• [How to complete this task]: Once you have read the data below, set it all down again exactly.

• [Source data]:
____
Approximate values from a learned model for known or invented materials (not simulated directly).

Q: What does ML-r2SCAN shifted to the HSE06 gap give for Al3CdRbO6 (C2/c)?
A: The direct-transition absorption onset at α = 10 × 10⁴ cm⁻¹ is 6.13 eV.

Task: estimate the ML-r2SCAN shifted to the HSE06 gap result for Zr3Al4O12 (P1).
Answer: direct-transition absorption onset at α = 10 × 10⁴ cm⁻¹ 6.41 eV

Task: estimate the ML-r2SCAN shifted to the HSE06 gap result for HgCa2MgF8 (Pmmm).
Answer: direct-transition absorption onset at α = 10 × 10⁴ cm⁻¹ 6.63 eV

Task: estimate the ML-r2SCAN+rVV10 shifted to the HSE06 gap result for AgLiTeSe3 (P21/m).
Answer: direct-transition absorption onset at α = 10 × 10⁴ cm⁻¹ 1.62 eV

Q: What does ML-r2SCAN shifted to the HSE06 gap give for MnLa3O6 (Cmc21)?
A: The direct-transition absorption onset at α = 10 × 10⁴ cm⁻¹ is 3.43 eV.

Q: What does ML-r2SCAN shifted to the HSE06 gap give for Li4Au3CrO8 (R-3m)?
A: The direct-transition absorption onset at α = 10 × 10⁴ cm⁻¹ is 3.58 eV.

Q: What does ML-r2SCAN shifted to the HSE06 gap give for K2CuAlP2 (Ibam)?
A: The direct-transition absorption onset at α = 10 × 10⁴ cm⁻¹ is 2.88 eV.

Task: estimate the ML-r2SCAN+U shifted to the HSE06 gap result for Mn2OF3 (Imma).
Answer: direct-transition absorption onset at α = 10 × 10⁴ cm⁻¹ 1.88 eV

Q: What does ML-r2SCAN shifted to the HSE06 gap give for Sn2AlNaF8 (P-1)?
A: The direct-transition absorption onset at α = 10 × 10⁴ cm⁻¹ is 5.34 eV.

Task: estimate the ML-r2SCAN+rVV10 shifted to the HSE06 gap result for ThAg2K2Te4 (C2/m).
Answer: direct-transition absorption onset at α = 10 × 10⁴ cm⁻¹ 2.61 eV

Task: estimate the ML-r2SCAN+rVV10 shifted to the HSE06 gap result for C11H15BrO3 (P-1).
Answer: direct-transition absorption onset at α = 10 × 10⁴ cm⁻¹ 5.27 eV

Task: estimate the ML-r2SCAN+rVV10 shifted to the HSE06 gap result for Sn4Tl3CsS6 (P21).
Answer: direct-transition absorption onset at α = 10 × 10⁴ cm⁻¹ 2.33 eV

Q: What does ML-r2SCAN+rVV10 shifted to the HSE06 gap give for CuKCl2 (I-42d)?
A: The direct-transition absorption onset at α = 10 × 10⁴ cm⁻¹ is 4.96 eV.

Task: estimate the ML-r2SCAN shifted to the HSE06 gap result for LaTeF (P4/nmm).
Answer: direct-transition absorption onset at α = 10 × 10⁴ cm⁻¹ 2.81 eV

Task: estimate the ML-r2SCAN+rVV10 shifted to the HSE06 gap result for Tl5La7At21ICl4 (Cmcm).
Answer: direct-transition absorption onset at α = 10 × 10⁴ cm⁻¹ 3.37 eV

Task: estimate the ML-r2SCAN shifted to the HSE06 gap result for PbFCl-type LaSF.
Answer: direct-transition absorption onset at α = 10 × 10⁴ cm⁻¹ 3.99 eV

Task: estimate the ML-r2SCAN shifted to the HSE06 gap result for Na2Al2P2O (C2/m).
Answer: direct-transition absorption onset at α = 10 × 10⁴ cm⁻¹ 3.87 eV

Task: estimate the ML-r2SCAN+U shifted to the HSE06 gap result for PtMn6TiCl2O11 (P4mm).
Answer: direct-transition absorption onset at α = 10 × 10⁴ cm⁻¹ 2.92 eV

Q: What does ML-r2SCAN shifted to the HSE06 gap give for Ba7Cu17O24 (P1)?
A: The direct-transition absorption onset at α = 10 × 10⁴ cm⁻¹ is 2.83 eV.

Task: estimate the ML-r2SCAN shifted to the HSE06 gap result for In8Cu7KS16 (I-4).
Answer: direct-transition absorption onset at α = 10 × 10⁴ cm⁻¹ 2.48 eV

Task: estimate the ML-r2SCAN shifted to the HSE06 gap result for BiCs3F7 (Cm).
Answer: direct-transition absorption onset at α = 10 × 10⁴ cm⁻¹ 4.19 eV

Task: estimate the ML-r2SCAN+rVV10 shifted to the HSE06 gap result for NpHo2Cs2Te6 (C2/m).
Answer: direct-transition absorption onset at α = 10 × 10⁴ cm⁻¹ 2.17 eV

Task: estimate the ML-r2SCAN shifted to the HSE06 gap result for PtFr3S4 (I4/mmm).
Answer: direct-transition absorption onset at α = 10 × 10⁴ cm⁻¹ 1.79 eV

Task: estimate the ML-r2SCAN+U shifted to the HSE06 gap result for CrCoI5 (C2/c).
Answer: direct-transition absorption onset at α = 10 × 10⁴ cm⁻¹ 2.13 eV

Task: estimate the ML-r2SCAN+U shifted to the HSE06 gap result for VBiSrO5 (Pbca).
Answer: direct-transition absorption onset at α = 10 × 10⁴ cm⁻¹ 4.86 eV

Task: estimate the ML-r2SCAN shifted to the HSE06 gap result for Ca3Sr3Ge4O14 (Pbam).
Answer: direct-transition absorption onset at α = 10 × 10⁴ cm⁻¹ 5.96 eV

Q: What does ML-r2SCAN shifted to the HSE06 gap give for Li5KBr6 (C2/m)?
A: The direct-transition absorption onset at α = 10 × 10⁴ cm⁻¹ is 6.80 eV.

Q: What does ML-r2SCAN shifted to the HSE06 gap give for Rh2Ge3O3 (R-3)?
A: The direct-transition absorption onset at α = 10 × 10⁴ cm⁻¹ is 2.40 eV.

Q: What does ML-r2SCAN+rVV10 shifted to the HSE06 gap give for CdSiGeTe4S (P-1)?
A: The direct-transition absorption onset at α = 10 × 10⁴ cm⁻¹ is 2.03 eV.

Task: estimate the ML-r2SCAN+rVV10 shifted to the HSE06 gap result for W6TeBr3Cl7 (R32).
Answer: direct-transition absorption onset at α = 10 × 10⁴ cm⁻¹ 2.92 eV

Task: estimate the ML-r2SCAN+rVV10 shifted to the HSE06 gap result for Se6H18MgBr4O12S2 (P-1).
Answer: direct-transition absorption onset at α = 10 × 10⁴ cm⁻¹ 4.13 eV

Q: What does ML-r2SCAN+rVV10 shifted to the HSE06 gap give for MnTlCsBr2Cl2 (I4mm)?
A: The direct-transition absorption onset at α = 10 × 10⁴ cm⁻¹ is 4.90 eV.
____
• [Solution below]:
Approximate values from a learned model for known or invented materials (not simulated directly).

Q: What does ML-r2SCAN shifted to the HSE06 gap give for Al3CdRbO6 (C2/c)?
A: The direct-transition absorption onset at α = 10 × 10⁴ cm⁻¹ is 6.13 eV.

Task: estimate the ML-r2SCAN shifted to the HSE06 gap result for Zr3Al4O12 (P1).
Answer: direct-transition absorption onset at α = 10 × 10⁴ cm⁻¹ 6.41 eV

Task: estimate the ML-r2SCAN shifted to the HSE06 gap result for HgCa2MgF8 (Pmmm).
Answer: direct-transition absorption onset at α = 10 × 10⁴ cm⁻¹ 6.63 eV

Task: estimate the ML-r2SCAN+rVV10 shifted to the HSE06 gap result for AgLiTeSe3 (P21/m).
Answer: direct-transition absorption onset at α = 10 × 10⁴ cm⁻¹ 1.62 eV

Q: What does ML-r2SCAN shifted to the HSE06 gap give for MnLa3O6 (Cmc21)?
A: The direct-transition absorption onset at α = 10 × 10⁴ cm⁻¹ is 3.43 eV.

Q: What does ML-r2SCAN shifted to the HSE06 gap give for Li4Au3CrO8 (R-3m)?
A: The direct-transition absorption onset at α = 10 × 10⁴ cm⁻¹ is 3.58 eV.

Q: What does ML-r2SCAN shifted to the HSE06 gap give for K2CuAlP2 (Ibam)?
A: The direct-transition absorption onset at α = 10 × 10⁴ cm⁻¹ is 2.88 eV.

Task: estimate the ML-r2SCAN+U shifted to the HSE06 gap result for Mn2OF3 (Imma).
Answer: direct-transition absorption onset at α = 10 × 10⁴ cm⁻¹ 1.88 eV

Q: What does ML-r2SCAN shifted to the HSE06 gap give for Sn2AlNaF8 (P-1)?
A: The direct-transition absorption onset at α = 10 × 10⁴ cm⁻¹ is 5.34 eV.

Task: estimate the ML-r2SCAN+rVV10 shifted to the HSE06 gap result for ThAg2K2Te4 (C2/m).
Answer: direct-transition absorption onset at α = 10 × 10⁴ cm⁻¹ 2.61 eV

Task: estimate the ML-r2SCAN+rVV10 shifted to the HSE06 gap result for C11H15BrO3 (P-1).
Answer: direct-transition absorption onset at α = 10 × 10⁴ cm⁻¹ 5.27 eV

Task: estimate the ML-r2SCAN+rVV10 shifted to the HSE06 gap result for Sn4Tl3CsS6 (P21).
Answer: direct-transition absorption onset at α = 10 × 10⁴ cm⁻¹ 2.33 eV

Q: What does ML-r2SCAN+rVV10 shifted to the HSE06 gap give for CuKCl2 (I-42d)?
A: The direct-transition absorption onset at α = 10 × 10⁴ cm⁻¹ is 4.96 eV.

Task: estimate the ML-r2SCAN shifted to the HSE06 gap result for LaTeF (P4/nmm).
Answer: direct-transition absorption onset at α = 10 × 10⁴ cm⁻¹ 2.81 eV

Task: estimate the ML-r2SCAN+rVV10 shifted to the HSE06 gap result for Tl5La7At21ICl4 (Cmcm).
Answer: direct-transition absorption onset at α = 10 × 10⁴ cm⁻¹ 3.37 eV

Task: estimate the ML-r2SCAN shifted to the HSE06 gap result for PbFCl-type LaSF.
Answer: direct-transition absorption onset at α = 10 × 10⁴ cm⁻¹ 3.99 eV

Task: estimate the ML-r2SCAN shifted to the HSE06 gap result for Na2Al2P2O (C2/m).
Answer: direct-transition absorption onset at α = 10 × 10⁴ cm⁻¹ 3.87 eV

Task: estimate the ML-r2SCAN+U shifted to the HSE06 gap result for PtMn6TiCl2O11 (P4mm).
Answer: direct-transition absorption onset at α = 10 × 10⁴ cm⁻¹ 2.92 eV

Q: What does ML-r2SCAN shifted to the HSE06 gap give for Ba7Cu17O24 (P1)?
A: The direct-transition absorption onset at α = 10 × 10⁴ cm⁻¹ is 2.83 eV.

Task: estimate the ML-r2SCAN shifted to the HSE06 gap result for In8Cu7KS16 (I-4).
Answer: direct-transition absorption onset at α = 10 × 10⁴ cm⁻¹ 2.48 eV

Task: estimate the ML-r2SCAN shifted to the HSE06 gap result for BiCs3F7 (Cm).
Answer: direct-transition absorption onset at α = 10 × 10⁴ cm⁻¹ 4.19 eV

Task: estimate the ML-r2SCAN+rVV10 shifted to the HSE06 gap result for NpHo2Cs2Te6 (C2/m).
Answer: direct-transition absorption onset at α = 10 × 10⁴ cm⁻¹ 2.17 eV

Task: estimate the ML-r2SCAN shifted to the HSE06 gap result for PtFr3S4 (I4/mmm).
Answer: direct-transition absorption onset at α = 10 × 10⁴ cm⁻¹ 1.79 eV

Task: estimate the ML-r2SCAN+U shifted to the HSE06 gap result for CrCoI5 (C2/c).
Answer: direct-transition absorption onset at α = 10 × 10⁴ cm⁻¹ 2.13 eV

Task: estimate the ML-r2SCAN+U shifted to the HSE06 gap result for VBiSrO5 (Pbca).
Answer: direct-transition absorption onset at α = 10 × 10⁴ cm⁻¹ 4.86 eV

Task: estimate the ML-r2SCAN shifted to the HSE06 gap result for Ca3Sr3Ge4O14 (Pbam).
Answer: direct-transition absorption onset at α = 10 × 10⁴ cm⁻¹ 5.96 eV

Q: What does ML-r2SCAN shifted to the HSE06 gap give for Li5KBr6 (C2/m)?
A: The direct-transition absorption onset at α = 10 × 10⁴ cm⁻¹ is 6.80 eV.

Q: What does ML-r2SCAN shifted to the HSE06 gap give for Rh2Ge3O3 (R-3)?
A: The direct-transition absorption onset at α = 10 × 10⁴ cm⁻¹ is 2.40 eV.

Q: What does ML-r2SCAN+rVV10 shifted to the HSE06 gap give for CdSiGeTe4S (P-1)?
A: The direct-transition absorption onset at α = 10 × 10⁴ cm⁻¹ is 2.03 eV.

Task: estimate the ML-r2SCAN+rVV10 shifted to the HSE06 gap result for W6TeBr3Cl7 (R32).
Answer: direct-transition absorption onset at α = 10 × 10⁴ cm⁻¹ 2.92 eV

Task: estimate the ML-r2SCAN+rVV10 shifted to the HSE06 gap result for Se6H18MgBr4O12S2 (P-1).
Answer: direct-transition absorption onset at α = 10 × 10⁴ cm⁻¹ 4.13 eV

Q: What does ML-r2SCAN+rVV10 shifted to the HSE06 gap give for MnTlCsBr2Cl2 (I4mm)?
A: The direct-transition absorption onset at α = 10 × 10⁴ cm⁻¹ is 4.90 eV.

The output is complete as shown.